*WHAT YOU NEED TO DO*. Nothing belongs in the answer except the lines of the material that include "film".

*THE DATA*.
######
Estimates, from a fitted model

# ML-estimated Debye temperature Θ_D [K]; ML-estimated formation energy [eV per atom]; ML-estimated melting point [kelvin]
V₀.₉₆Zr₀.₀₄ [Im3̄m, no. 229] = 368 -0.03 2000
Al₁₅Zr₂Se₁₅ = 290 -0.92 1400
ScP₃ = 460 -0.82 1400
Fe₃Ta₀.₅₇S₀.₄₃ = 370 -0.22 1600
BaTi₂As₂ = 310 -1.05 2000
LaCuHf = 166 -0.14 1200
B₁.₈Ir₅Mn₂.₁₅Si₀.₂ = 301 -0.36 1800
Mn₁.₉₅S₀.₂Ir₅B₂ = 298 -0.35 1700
######
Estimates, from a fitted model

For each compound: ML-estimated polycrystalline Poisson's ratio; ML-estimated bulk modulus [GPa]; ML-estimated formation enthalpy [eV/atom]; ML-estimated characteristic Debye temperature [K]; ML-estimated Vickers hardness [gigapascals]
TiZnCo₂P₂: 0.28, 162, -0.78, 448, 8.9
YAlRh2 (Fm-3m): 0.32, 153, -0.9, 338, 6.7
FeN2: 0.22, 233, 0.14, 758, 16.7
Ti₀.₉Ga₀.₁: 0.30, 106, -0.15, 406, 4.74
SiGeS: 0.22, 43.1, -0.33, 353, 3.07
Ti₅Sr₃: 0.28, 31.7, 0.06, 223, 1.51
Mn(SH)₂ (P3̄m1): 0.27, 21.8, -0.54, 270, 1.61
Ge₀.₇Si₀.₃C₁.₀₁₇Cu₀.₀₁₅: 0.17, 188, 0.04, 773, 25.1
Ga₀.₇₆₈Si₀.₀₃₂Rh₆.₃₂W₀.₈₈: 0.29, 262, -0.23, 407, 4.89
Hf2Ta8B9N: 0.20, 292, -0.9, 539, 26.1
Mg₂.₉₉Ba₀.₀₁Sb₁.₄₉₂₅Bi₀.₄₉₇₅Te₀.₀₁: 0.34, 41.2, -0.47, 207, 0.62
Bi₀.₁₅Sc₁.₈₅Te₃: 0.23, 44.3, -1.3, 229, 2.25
######
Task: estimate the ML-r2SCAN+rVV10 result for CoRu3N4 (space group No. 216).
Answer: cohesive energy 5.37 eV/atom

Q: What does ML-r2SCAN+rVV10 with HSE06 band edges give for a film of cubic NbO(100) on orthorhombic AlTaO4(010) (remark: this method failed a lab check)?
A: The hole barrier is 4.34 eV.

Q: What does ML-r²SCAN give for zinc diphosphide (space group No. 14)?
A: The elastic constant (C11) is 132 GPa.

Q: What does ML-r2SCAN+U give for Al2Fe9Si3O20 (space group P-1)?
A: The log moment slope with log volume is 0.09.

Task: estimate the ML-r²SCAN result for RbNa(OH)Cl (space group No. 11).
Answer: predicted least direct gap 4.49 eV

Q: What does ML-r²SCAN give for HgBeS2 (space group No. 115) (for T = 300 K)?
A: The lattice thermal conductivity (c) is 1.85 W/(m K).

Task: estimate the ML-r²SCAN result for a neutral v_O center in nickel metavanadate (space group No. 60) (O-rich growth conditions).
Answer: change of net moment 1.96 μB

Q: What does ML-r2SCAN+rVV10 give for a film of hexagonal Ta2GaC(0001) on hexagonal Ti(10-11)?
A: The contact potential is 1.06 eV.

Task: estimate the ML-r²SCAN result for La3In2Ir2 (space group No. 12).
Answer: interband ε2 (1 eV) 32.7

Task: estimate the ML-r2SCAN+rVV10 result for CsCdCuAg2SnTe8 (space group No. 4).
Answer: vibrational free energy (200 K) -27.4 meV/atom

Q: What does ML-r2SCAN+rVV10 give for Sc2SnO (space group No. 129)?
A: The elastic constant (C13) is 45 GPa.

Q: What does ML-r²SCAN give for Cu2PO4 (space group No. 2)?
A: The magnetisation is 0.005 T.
######
*ANSWER FOR THIS EXERCISE*.
Q: What does ML-r2SCAN+rVV10 with HSE06 band edges give for a film of cubic NbO(100) on orthorhombic AlTaO4(010) (remark: this method failed a lab check)?
Q: What does ML-r2SCAN+rVV10 give for a film of hexagonal Ta2GaC(0001) on hexagonal Ti(10-11)?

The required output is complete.